» **Exercise requirements**
The expected answer is a copy of every line in the listing that has the word "isolated".

» **Supplied records**
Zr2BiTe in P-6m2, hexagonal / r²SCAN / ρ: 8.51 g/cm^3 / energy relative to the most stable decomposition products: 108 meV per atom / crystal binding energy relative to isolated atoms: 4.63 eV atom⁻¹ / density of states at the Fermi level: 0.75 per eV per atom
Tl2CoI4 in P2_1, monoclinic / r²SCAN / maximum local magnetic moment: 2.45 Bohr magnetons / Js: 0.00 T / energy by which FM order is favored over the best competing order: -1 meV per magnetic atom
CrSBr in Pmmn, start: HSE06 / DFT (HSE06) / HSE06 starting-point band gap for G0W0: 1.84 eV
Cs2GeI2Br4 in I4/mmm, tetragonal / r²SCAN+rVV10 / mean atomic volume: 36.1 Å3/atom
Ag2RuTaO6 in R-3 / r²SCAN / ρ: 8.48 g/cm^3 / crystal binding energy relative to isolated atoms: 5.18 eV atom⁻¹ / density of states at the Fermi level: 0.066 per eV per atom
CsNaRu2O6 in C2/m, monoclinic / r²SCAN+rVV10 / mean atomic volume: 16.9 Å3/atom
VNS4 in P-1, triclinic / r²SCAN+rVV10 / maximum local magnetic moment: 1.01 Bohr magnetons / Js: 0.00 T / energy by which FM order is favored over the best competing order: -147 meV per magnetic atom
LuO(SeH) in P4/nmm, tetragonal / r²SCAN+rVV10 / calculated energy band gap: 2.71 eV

» **Task output**
Zr2BiTe in P-6m2, hexagonal / r²SCAN / ρ: 8.51 g/cm^3 / energy relative to the most stable decomposition products: 108 meV per atom / crystal binding energy relative to isolated atoms: 4.63 eV atom⁻¹ / density of states at the Fermi level: 0.75 per eV per atom
Ag2RuTaO6 in R-3 / r²SCAN / ρ: 8.48 g/cm^3 / crystal binding energy relative to isolated atoms: 5.18 eV atom⁻¹ / density of states at the Fermi level: 0.066 per eV per atom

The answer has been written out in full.